• Assigned task: Scan the entries below and extract each line with the word "relaxed" in it.

• Records for this task:

Zn 6.922 3.997 1.293
O 3.64 4.873 1.282
In 5.699 11.604 1.397
O 3.157 3.69 1.526
O 8.611 3.011 1.736
O 0.789 5.548 1.727
O 8.227 7.81 1.796
In 8.551 9.792 1.769
O 10.888 4.591 1.977
Zn 2.423 10.114 2.189
O 1.26 8.566 2.333
O 11.264 7.493 2.353
In 12.096 9.37 2.37
Zn 1.138 1.188 2.725
Zn 12.672 3.963 2.663
O 6.633 5.268 2.681
O 4.426 7.581 2.674
Ga 5.024 1.975 2.763
O 10.257 10.359 2.777
O 4.182 10.622 2.767
O 7.014 10.677 2.839
Zn 10.703 12.298 3.01
O 3.181 1.479 3.147
O 1.814 11.88 3.057
O 5.686 0.283 3.241
Zn 7.746 6.704 3.222
O 9.017 0.452 3.262
In 9.427 3.921 3.413
In 5.543 9.163 3.429
In 4.807 5.645 3.506
In 1.422 6.681 3.456
O 12.338 0.266 3.621
O 2.828 5.263 3.891
In 3.744 12.326 3.905
O 0.787 2.812 3.963
Ga 10.979 6.705 3.976
Zn 7.402 12.303 4.033
O 4.985 3.256 4.085
O 9.321 5.904 4.194
O 12.405 5.604 4.336
O 12.352 10.172 4.305
In 2.802 3.268 4.352
O 6.845 7.861 4.45
Ga 0.646 11.664 4.502
O 7.945 3.063 4.614
O 10.781 3.031 4.771
Zn 10.415 9.857 4.837
Zn 12.326 1.608 5.119
O 11.017 8.023 5.249
O 8.565 10.435 5.218
O 1.756 7.633 5.28
In 9.218 1.625 5.352
O 5.051 9.794 5.377
O 5.233 5.463 5.56
O 1.881 10.427 5.602
In 6.386 3.764 5.731
Zn 0.415 8.992 5.686
Zn 3.269 8.995 5.734
O 10.479 0.041 5.892
O 7.721 0.157 5.925
O 3.878 12.534 5.944
In 7.235 9.067 6.007
In 11.996 4.515 6.108
Zn 8.822 6.137 6.078
O 0.522 12.665 6.081
O 2.984 2.729 6.286
Ga 9.179 11.629 6.48
O 12.403 2.587 6.894
O 10.771 10.299 6.912
Zn 5.083 11.21 6.869
O 7.578 5.019 6.976
O 1.057 4.881 7.13
O 10.483 5.58 7.108
Zn 5.245 6.361 7.128
O 8.645 7.861 7.079
In 4.259 1.425 7.229
O 3.698 7.677 7.164
In 2.101 11.791 7.22
Zn 11.819 11.97 7.193
In 1.823 6.753 7.367
In 10.762 8.11 7.364
O 9.124 2.261 7.459
O 6.014 2.547 7.479
O 0.195 8.232 7.54
O 6.346 9.844 7.674
In 1.557 2.872 7.762
In 7.477 0.973 8.005
O 3.528 10.449 8.052
O 2.467 0.814 8.248
Zn 11.014 2.041 8.155
O 8.628 11.818 8.217
O 5.586 12.732 8.154
In 8.979 4.277 8.295
Zn 4.82 8.806 8.351
O 11.393 0.279 8.806
O 5.878 7.003 8.782
Zn 7.763 7.531 8.824
O 0.74 11.208 8.844
O 3.482 3.069 9.122
Zn 12.643 9.478 9.099
Zn 7.336 10.699 9.068
O 2.683 6.372 9.5
O 10.949 8.417 9.498
Zn 5.563 3.061 9.614
O 10.593 3.417 9.555
O 0.673 2.286 9.723
O 12.508 5.857 9.687
O 8.792 6.025 9.651
Zn 9.839 12.334 9.692
Zn 0.22 0.11 9.861
O 7.608 3.521 9.87
O 8.013 9.083 9.969
In 2.786 10.17 9.97
Zn 4.896 12.462 9.967
O 8.402 0.828 10.065
Zn 2.634 1.562 10.102
Zn 3.059 4.545 10.251
O 4.546 9.029 10.324
In 10.682 6.389 10.423
In 12.511 3.958 10.526
Zn 1.118 6.925 10.51
Zn 9.191 2.493 10.648
O 5.076 4.823 10.647
In 4.544 6.929 10.604
O 1.181 9.013 10.567
O 6.362 11.332 10.635
O 3.102 12.081 10.594
O 5.513 1.42 10.783
In 7.134 5.288 10.872
O 10.676 11.114 10.938
In 9.757 9.257 11.124
Zn 7.109 0.239 11.375
In 6.512 9.405 11.547
O 1.622 4.493 11.63
O 6.546 7.207 11.699
O 0.208 12.703 11.895
O 2.725 1.655 12.018
O 11.237 4.871 11.977
O 10.091 7.416 12.152
O 3.379 7.181 12.342
O 10.041 2.092 12.378
O 0.478 7.288 12.4
Zn 4.7 1.636 12.545
Ga 0.929 9.072 12.461
O 8.4 9.922 12.54
Ga 11.588 11.563 12.451
In 2.375 12.375 12.524
O 8.085 4.975 12.7

A periodic cell (Ga6In30O92Zn36, charge -2), relaxed in r2SCAN:
164
Lattice="12.7801 0 0 0 12.7801 0 0 0 12.7801" pbc="T T T"
Zn 8.25 6.945 0.126
Zn 11.812 1.467 0.21
O 2.187 10.316 0.188
Zn 1.937 3.071 0.33
Zn 9.823 3.949 0.326
O 12.144 9.927 0.319
Zn 2.242 5.846 0.433
O 7.325 12.695 0.443
O 5.561 9.627 0.585
O 4.176 12.769 0.655
In 11.776 6.246 0.759
Zn 4.421 8.096 0.777
O 10.792 12.64 0.961
O 5.713 2.503 1.096
In 8.857 1.018 1.205
O 0.376 2.285 1.226
Zn 6.911 3.984 1.253
O 3.744 4.877 1.408
In 5.694 11.638 1.395
O 8.621 3.008 1.701
O 3.157 3.562 1.793
O 0.794 5.528 1.76
O 8.182 7.811 1.773
In 8.533 9.8 1.773
O 10.883 4.597 1.978
Zn 2.431 10.088 2.177
O 1.256 8.564 2.322
O 11.24 7.51 2.351
In 12.095 9.386 2.377
O 4.418 7.59 2.631
Zn 1.109 1.176 2.718
Ga 4.9 2.015 2.662
Zn 12.655 3.948 2.651
O 6.679 5.217 2.678
O 4.178 10.616 2.749
O 10.248 10.368 2.783
O 7.009 10.718 2.847
O 1.781 11.828 3.026
Zn 10.689 12.298 3.024
O 5.647 0.324 3.208
O 3.108 1.417 3.163
Zn 7.721 6.688 3.203
O 9.007 0.458 3.268
In 4.737 5.569 3.336
In 9.395 3.936 3.397
In 5.552 9.155 3.404
In 1.415 6.687 3.48
O 12.324 0.264 3.631
In 3.729 12.306 3.903
O 0.723 2.808 3.974
O 4.947 3.263 4.035
Ga 10.964 6.719 3.974
Zn 7.351 12.36 4.025
O 2.811 5.346 4.101
O 9.305 5.917 4.196
In 2.748 3.304 4.259
O 12.39 5.621 4.339
O 12.333 10.174 4.332
O 6.927 7.925 4.403
Ga 0.645 11.66 4.505
O 7.922 3.046 4.586
O 10.762 3.052 4.776
Zn 10.397 9.86 4.844
Zn 12.308 1.599 5.136
O 8.562 10.449 5.214
In 9.214 1.631 5.344
O 1.735 7.673 5.303
O 11 8.034 5.252
O 5.326 5.568 5.436
O 5.045 9.78 5.373
O 1.89 10.436 5.594
In 6.355 3.798 5.663
Zn 0.397 9.013 5.714
Zn 3.266 8.974 5.705
O 10.483 0.043 5.891
O 7.701 0.166 5.921
O 3.884 12.513 5.946
In 7.222 9.084 6.014
In 11.983 4.511 6.095
Zn 8.788 6.16 6.062
O 0.511 12.662 6.092
O 2.96 2.722 6.221
Ga 9.171 11.638 6.479
O 12.391 2.575 6.899
O 10.761 10.297 6.929
Zn 5.082 11.21 6.87
O 7.571 5.018 6.961
Zn 5.277 6.387 7.05
O 1.038 4.883 7.13
O 10.48 5.622 7.109
O 8.629 7.865 7.086
In 4.254 1.442 7.182
O 3.706 7.681 7.161
In 2.1 11.782 7.232
Zn 11.812 11.956 7.203
In 1.826 6.75 7.393
In 10.76 8.081 7.374
O 9.14 2.263 7.459
O 6.002 2.586 7.458
O 0.193 8.243 7.555
In 1.565 2.883 7.744
O 6.337 9.867 7.691
In 7.468 1.001 8.009
O 3.541 10.456 8.077
O 5.581 12.749 8.143
O 2.474 0.817 8.237
Zn 11.024 2.044 8.18
O 8.626 11.836 8.219
In 8.994 4.288 8.278
Zn 4.812 8.807 8.352
O 5.878 6.996 8.743
O 11.392 0.272 8.808
Zn 7.757 7.529 8.829
O 0.749 11.199 8.878
O 3.461 3.077 9.105
Zn 12.653 9.461 9.13
Zn 7.343 10.717 9.077
O 2.695 6.339 9.508
O 10.966 8.396 9.514
Zn 5.556 3.072 9.557
O 10.612 3.433 9.563
O 8.806 6.031 9.643
O 0.67 2.243 9.723
O 12.572 5.821 9.721
Zn 9.834 12.335 9.704
O 7.618 3.504 9.841
Zn 0.228 0.121 9.862
Zn 4.881 12.474 9.945
O 8.021 9.09 9.957
In 2.783 10.177 10.005
O 8.407 0.836 10.072
Zn 2.63 1.547 10.094
Zn 3.062 4.505 10.31
O 4.56 9.025 10.334
In 10.72 6.354 10.42
Zn 9.205 2.504 10.642
In 12.568 3.918 10.597
O 5.083 4.794 10.627
Zn 1.184 6.859 10.614
In 4.549 6.909 10.588
O 1.192 8.982 10.578
O 6.35 11.349 10.63
O 3.101 12.108 10.606
O 5.515 1.437 10.743
In 7.143 5.274 10.856
O 10.691 11.112 10.925
In 9.775 9.239 11.129
Zn 7.095 0.264 11.37
In 6.514 9.407 11.541
O 1.674 4.468 11.708
O 6.553 7.198 11.679
O 0.209 12.708 11.898
O 2.722 1.687 12.006
O 11.252 4.846 11.995
O 10.097 7.388 12.157
O 3.359 7.168 12.33
O 10.066 2.077 12.352
O 0.487 7.276 12.428
Zn 4.682 1.68 12.496
Ga 0.94 9.05 12.475
O 8.41 9.93 12.531
Ga 11.587 11.565 12.453
In 2.354 12.402 12.548
O 8.101 4.965 12.686

A periodic cell (Ga6In30O92Zn36, charge -2), relaxed in HSE06:
164
Lattice="12.7801 0 0 0 12.7801 0 0 0 12.7801" pbc="T T T"
Zn 8.267 6.946 0.122
Zn 11.803 1.462 0.218
O 2.175 10.324 0.199
Zn 1.938 3.057 0.318
Zn 9.831 3.957 0.337
O 12.149 9.947 0.339
Zn 2.273 5.841 0.434
O 7.315 12.714 0.441
O 5.559 9.637 0.555
O 4.179 12.736 0.632
In 11.81 6.238 0.761
Zn 4.464 8.076 0.783
O 10.777 12.646 0.946
O 5.703 2.501 1.113
In 8.844 1.027 1.205
O 0.381 2.274 1.222
Zn 6.918 3.978 1.279
O 3.737 4.861 1.426
In 5.695 11.626 1.392
O 8.632 3.008 1.723
O 3.146 3.578 1.785
O 0.808 5.541 1.762
O 8.215 7.794 1.779
In 8.53 9.777 1.775
O 10.901 4.589 1.979
Zn 2.421 10.096 2.191
O 11.261 7.491 2.348
O 1.253 8.562 2.368
In 12.095 9.368 2.381
Zn 12.68 3.933 2.63
O 4.456 7.591 2.638
Zn 1.111 1.174 2.733
Ga 4.915 2.001 2.681
O 6.654 5.231 2.675
O 10.248 10.352 2.767
O 4.184 10.616 2.752
O 7.009 10.702 2.833
Zn 10.692 12.293 2.998
O 1.794 11.825 3.066
O 5.65 0.307 3.21
O 3.125 1.411 3.162
Zn 7.71 6.69 3.212
O 9.014 0.456 3.253
In 4.731 5.57 3.342
In 9.426 3.924 3.406
In 5.543 9.164 3.43
In 1.404 6.673 3.498
O 12.325 0.25 3.625
In 3.734 12.305 3.901
O 0.742 2.804 3.971
Ga 10.959 6.714 3.973
Zn 7.371 12.36 4.015
O 4.954 3.244 4.05
O 2.81 5.335 4.09
O 9.308 5.904 4.187
In 2.762 3.295 4.257
O 12.329 10.173 4.322
O 12.385 5.627 4.356
O 6.94 7.955 4.406
Ga 0.638 11.658 4.521
O 7.947 3.054 4.597
O 10.772 3.041 4.782
Zn 10.396 9.864 4.834
Zn 12.321 1.589 5.143
O 8.567 10.468 5.226
O 1.72 7.659 5.311
O 10.976 8.03 5.251
In 9.225 1.638 5.361
O 5.338 5.549 5.427
O 5.021 9.767 5.381
O 1.863 10.429 5.635
In 6.373 3.793 5.66
Zn 0.388 9.01 5.711
Zn 3.24 8.975 5.721
O 10.497 0.068 5.927
O 7.723 0.18 5.917
O 3.871 12.502 5.94
In 7.253 9.09 6.015
In 11.989 4.514 6.102
Zn 8.812 6.144 6.07
O 0.523 12.677 6.085
O 2.954 2.71 6.215
Ga 9.197 11.65 6.487
O 12.405 2.595 6.903
O 10.754 10.309 6.921
Zn 5.058 11.194 6.872
O 7.579 5.007 6.957
Zn 5.245 6.369 7.039
O 1.038 4.892 7.143
O 10.479 5.586 7.109
O 8.635 7.862 7.088
In 4.251 1.43 7.159
O 3.685 7.66 7.16
In 2.091 11.788 7.249
Zn 11.845 11.959 7.258
O 5.991 2.569 7.441
In 1.805 6.756 7.391
In 10.746 8.126 7.37
O 9.122 2.272 7.466
O 0.175 8.232 7.553
In 1.575 2.895 7.736
O 6.332 9.851 7.669
In 7.464 0.993 7.99
O 3.511 10.437 8.098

• Answer box:
A periodic cell (Ga6In30O92Zn36, charge -2), relaxed in r2SCAN:
A periodic cell (Ga6In30O92Zn36, charge -2), relaxed in HSE06:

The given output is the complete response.